Task item ▸ Only the lines from the start of the data through the one containing "copper titanium selenide" belong in your answer; return them exactly.

[[ Raw data, beginning ]]

{"formula": "magnesium tantalum nitride (MgTa2N3)", "sg": "P6_3/mcm", "xc": "ML-r2SCANh", "static permittivity": 20}
{"formula": "sodium copper titanium selenide (NaCu3TiSe4)", "sg": "P-43m", "xc": "ML-r2SCAN and r2SCAN+rVV10", "static permittivity": 8}
{"formula": "francium sodium rhodium oxide (FrNaRhO3)", "sg": "Cmcm", "xc": "ML-HSE06 hybrid DFT", "static permittivity": 11}
{"formula": "Lu2ZnAl4HfO12", "sg": "Pm", "xc": "ML-HSE06 hybrid DFT", "static permittivity": 17}
{"formula": "Ba2CaNi3PtO11", "sg": "Pccm", "xc": "ML-r2SCAN+U, with HSE06's ε∞", "static permittivity": 15}
{"formula": "silver mercury aluminum telluride (AgHgAlTe3)", "sg": "Cm", "xc": "ML-HSEsol", "static permittivity": 12}
{"formula": "Mg2Mn(TeO4)2", "sg": "P21/c", "xc": "ML-r2SCAN+U and HSE06", "static permittivity": 9}
{"formula": "Tm2O2(O2)", "sg": "C2/m", "xc": "ML-r2SCAN meta-GGA", "static permittivity": 11}
{"formula": "C8H8ClNO2", "sg": "P2_1", "xc": "ML-r2SCAN meta-GGA", "static permittivity": 4.0}
{"formula": "Sr5Y4TeO14", "sg": "P4/mnc", "xc": "ML-r2SCAN meta-GGA", "static permittivity": 21}
{"formula": "lutetium zinc oxide (Lu2ZnO4)", "sg": "Cmce", "xc": "ML-r2SCAN meta-GGA", "static permittivity": 19}
{"formula": "K4Mo3O7(O2)4·2H2O", "sg": "P-1", "xc": "ML-r2SCANh", "static permittivity": 7}
{"formula": "Ce3MnAlS7", "sg": "P63", "xc": "ML-r2SCAN and HSE06", "static permittivity": 17}
{"formula": "double perovskite Sr2FeSbO6", "sg": "P2_1/c", "xc": "ML-r2SCAN+U and HSE06", "static permittivity": 21}
{"formula": "BiPdSbO6", "sg": "P312", "xc": "ML-r2SCAN meta-GGA", "static permittivity": 24}
{"formula": "silver magnesium gallium selenide (AgMg2GaSe4)", "sg": "Cm", "xc": "ML-r2SCAN and r2SCAN+rVV10", "static permittivity": 9}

[[ Raw data, end ]]

Expected output ▸
{"formula": "magnesium tantalum nitride (MgTa2N3)", "sg": "P6_3/mcm", "xc": "ML-r2SCANh", "static permittivity": 20}
{"formula": "sodium copper titanium selenide (NaCu3TiSe4)", "sg": "P-43m", "xc": "ML-r2SCAN and r2SCAN+rVV10", "static permittivity": 8}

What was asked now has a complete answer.